**Task directions**
Please copy, exactly as they appear below, the lines from the one containing "IP 2.7 eV |" through the one containing "1.3 J m-2 |".

Stored data entries

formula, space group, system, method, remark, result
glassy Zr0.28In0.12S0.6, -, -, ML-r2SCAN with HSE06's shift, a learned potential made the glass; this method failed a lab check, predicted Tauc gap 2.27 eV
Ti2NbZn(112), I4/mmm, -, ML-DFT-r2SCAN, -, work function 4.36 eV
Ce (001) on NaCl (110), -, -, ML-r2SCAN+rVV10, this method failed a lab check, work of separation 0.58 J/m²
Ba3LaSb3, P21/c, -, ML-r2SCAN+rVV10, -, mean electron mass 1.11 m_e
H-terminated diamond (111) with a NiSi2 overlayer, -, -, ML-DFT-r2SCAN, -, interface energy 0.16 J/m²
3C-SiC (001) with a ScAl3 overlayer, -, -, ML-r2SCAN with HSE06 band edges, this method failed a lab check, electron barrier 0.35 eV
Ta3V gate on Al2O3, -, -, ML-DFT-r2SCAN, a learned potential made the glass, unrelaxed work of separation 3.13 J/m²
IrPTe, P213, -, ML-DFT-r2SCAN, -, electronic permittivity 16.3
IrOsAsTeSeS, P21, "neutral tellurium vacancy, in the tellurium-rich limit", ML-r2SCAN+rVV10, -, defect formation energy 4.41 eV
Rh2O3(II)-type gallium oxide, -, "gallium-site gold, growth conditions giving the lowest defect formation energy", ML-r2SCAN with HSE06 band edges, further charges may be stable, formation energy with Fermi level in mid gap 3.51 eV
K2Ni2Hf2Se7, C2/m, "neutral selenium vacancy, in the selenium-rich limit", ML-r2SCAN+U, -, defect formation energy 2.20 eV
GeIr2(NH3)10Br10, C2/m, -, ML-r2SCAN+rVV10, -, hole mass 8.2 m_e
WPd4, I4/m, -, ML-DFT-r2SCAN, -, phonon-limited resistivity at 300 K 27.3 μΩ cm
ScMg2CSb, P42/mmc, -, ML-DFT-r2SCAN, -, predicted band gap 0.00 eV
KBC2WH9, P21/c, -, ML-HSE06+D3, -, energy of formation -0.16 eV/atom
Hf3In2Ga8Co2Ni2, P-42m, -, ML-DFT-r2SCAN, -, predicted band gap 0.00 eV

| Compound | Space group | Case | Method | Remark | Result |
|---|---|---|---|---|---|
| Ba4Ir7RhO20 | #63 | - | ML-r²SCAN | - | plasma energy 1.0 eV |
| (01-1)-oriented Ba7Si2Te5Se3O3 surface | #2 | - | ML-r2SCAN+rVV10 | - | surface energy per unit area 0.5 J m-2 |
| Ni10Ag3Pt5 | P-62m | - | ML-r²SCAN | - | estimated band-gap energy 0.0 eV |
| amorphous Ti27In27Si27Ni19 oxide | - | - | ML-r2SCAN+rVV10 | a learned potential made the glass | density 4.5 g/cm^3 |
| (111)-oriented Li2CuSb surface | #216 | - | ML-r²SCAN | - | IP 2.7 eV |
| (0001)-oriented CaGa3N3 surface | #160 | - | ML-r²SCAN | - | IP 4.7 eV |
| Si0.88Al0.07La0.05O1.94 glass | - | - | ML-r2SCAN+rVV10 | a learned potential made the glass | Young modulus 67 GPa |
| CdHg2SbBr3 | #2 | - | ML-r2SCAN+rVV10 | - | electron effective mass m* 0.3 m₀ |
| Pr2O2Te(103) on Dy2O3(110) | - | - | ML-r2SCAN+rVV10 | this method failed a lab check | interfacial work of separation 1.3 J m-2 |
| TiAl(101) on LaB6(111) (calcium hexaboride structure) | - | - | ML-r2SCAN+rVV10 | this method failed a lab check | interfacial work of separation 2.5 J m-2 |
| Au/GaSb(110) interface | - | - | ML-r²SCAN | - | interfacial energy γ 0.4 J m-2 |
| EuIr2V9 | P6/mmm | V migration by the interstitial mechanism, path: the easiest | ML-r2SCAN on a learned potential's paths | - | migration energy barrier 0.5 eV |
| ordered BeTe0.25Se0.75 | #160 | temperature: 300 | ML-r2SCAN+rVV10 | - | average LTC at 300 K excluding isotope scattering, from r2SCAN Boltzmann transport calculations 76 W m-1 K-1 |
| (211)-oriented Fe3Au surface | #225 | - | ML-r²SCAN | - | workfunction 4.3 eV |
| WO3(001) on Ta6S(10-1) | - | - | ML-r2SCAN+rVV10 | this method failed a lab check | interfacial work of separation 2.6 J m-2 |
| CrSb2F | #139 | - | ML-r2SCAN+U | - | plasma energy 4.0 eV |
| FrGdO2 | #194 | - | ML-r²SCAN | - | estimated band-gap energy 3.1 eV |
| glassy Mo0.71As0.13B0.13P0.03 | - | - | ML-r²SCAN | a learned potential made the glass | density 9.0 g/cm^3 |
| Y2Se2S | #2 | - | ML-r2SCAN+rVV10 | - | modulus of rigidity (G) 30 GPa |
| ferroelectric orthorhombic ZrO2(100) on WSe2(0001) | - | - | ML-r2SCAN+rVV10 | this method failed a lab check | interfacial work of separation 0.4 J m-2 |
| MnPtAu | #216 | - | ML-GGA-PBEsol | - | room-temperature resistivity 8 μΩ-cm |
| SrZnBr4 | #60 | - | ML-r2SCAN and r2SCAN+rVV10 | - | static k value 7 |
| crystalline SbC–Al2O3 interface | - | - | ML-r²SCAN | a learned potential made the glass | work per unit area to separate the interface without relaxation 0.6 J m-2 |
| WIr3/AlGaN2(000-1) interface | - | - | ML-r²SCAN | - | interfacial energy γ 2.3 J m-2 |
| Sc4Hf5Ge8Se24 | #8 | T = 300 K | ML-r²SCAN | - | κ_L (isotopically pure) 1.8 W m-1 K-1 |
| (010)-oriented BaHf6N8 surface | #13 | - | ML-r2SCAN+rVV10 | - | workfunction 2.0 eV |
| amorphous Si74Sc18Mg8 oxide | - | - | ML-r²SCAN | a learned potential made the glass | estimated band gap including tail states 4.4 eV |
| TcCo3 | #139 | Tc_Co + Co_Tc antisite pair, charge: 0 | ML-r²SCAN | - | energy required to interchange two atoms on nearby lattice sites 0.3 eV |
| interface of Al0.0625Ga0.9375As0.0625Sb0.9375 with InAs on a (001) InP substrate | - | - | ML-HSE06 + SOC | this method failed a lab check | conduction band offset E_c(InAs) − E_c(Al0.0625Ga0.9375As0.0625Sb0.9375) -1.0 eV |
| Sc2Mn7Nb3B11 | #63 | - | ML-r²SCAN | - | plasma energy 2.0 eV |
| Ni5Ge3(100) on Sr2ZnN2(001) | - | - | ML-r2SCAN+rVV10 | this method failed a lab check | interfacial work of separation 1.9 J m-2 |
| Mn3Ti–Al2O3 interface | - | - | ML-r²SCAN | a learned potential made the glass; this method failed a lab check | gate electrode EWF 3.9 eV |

...

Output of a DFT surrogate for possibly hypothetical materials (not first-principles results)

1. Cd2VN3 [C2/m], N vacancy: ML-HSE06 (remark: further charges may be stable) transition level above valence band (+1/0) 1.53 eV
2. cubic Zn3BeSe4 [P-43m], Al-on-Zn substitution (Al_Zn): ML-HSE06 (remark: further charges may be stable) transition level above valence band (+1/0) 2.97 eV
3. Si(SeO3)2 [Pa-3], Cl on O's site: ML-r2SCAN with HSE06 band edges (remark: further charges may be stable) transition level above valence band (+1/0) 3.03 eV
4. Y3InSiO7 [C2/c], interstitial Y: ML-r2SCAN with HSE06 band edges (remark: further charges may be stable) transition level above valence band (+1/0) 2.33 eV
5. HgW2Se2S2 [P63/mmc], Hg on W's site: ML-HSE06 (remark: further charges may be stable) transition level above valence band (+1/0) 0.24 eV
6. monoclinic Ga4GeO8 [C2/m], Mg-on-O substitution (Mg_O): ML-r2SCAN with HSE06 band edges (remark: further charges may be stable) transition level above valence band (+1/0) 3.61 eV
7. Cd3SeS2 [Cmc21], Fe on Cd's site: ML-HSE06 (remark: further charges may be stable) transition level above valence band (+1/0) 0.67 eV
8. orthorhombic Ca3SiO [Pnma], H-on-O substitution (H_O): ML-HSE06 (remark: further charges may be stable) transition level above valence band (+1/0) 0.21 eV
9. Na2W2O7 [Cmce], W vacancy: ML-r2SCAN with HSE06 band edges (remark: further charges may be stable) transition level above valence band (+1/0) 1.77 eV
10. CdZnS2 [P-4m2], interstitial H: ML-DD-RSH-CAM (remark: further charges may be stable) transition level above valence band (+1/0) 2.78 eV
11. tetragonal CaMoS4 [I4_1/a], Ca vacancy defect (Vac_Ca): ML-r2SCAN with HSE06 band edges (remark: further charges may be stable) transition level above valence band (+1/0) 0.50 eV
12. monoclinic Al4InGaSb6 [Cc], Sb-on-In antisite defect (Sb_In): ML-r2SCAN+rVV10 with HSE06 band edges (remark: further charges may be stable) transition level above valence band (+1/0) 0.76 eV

**Output of the task**
| (111)-oriented Li2CuSb surface | #216 | - | ML-r²SCAN | - | IP 2.7 eV |
| (0001)-oriented CaGa3N3 surface | #160 | - | ML-r²SCAN | - | IP 4.7 eV |
| Si0.88Al0.07La0.05O1.94 glass | - | - | ML-r2SCAN+rVV10 | a learned potential made the glass | Young modulus 67 GPa |
| CdHg2SbBr3 | #2 | - | ML-r2SCAN+rVV10 | - | electron effective mass m* 0.3 m₀ |
| Pr2O2Te(103) on Dy2O3(110) | - | - | ML-r2SCAN+rVV10 | this method failed a lab check | interfacial work of separation 1.3 J m-2 |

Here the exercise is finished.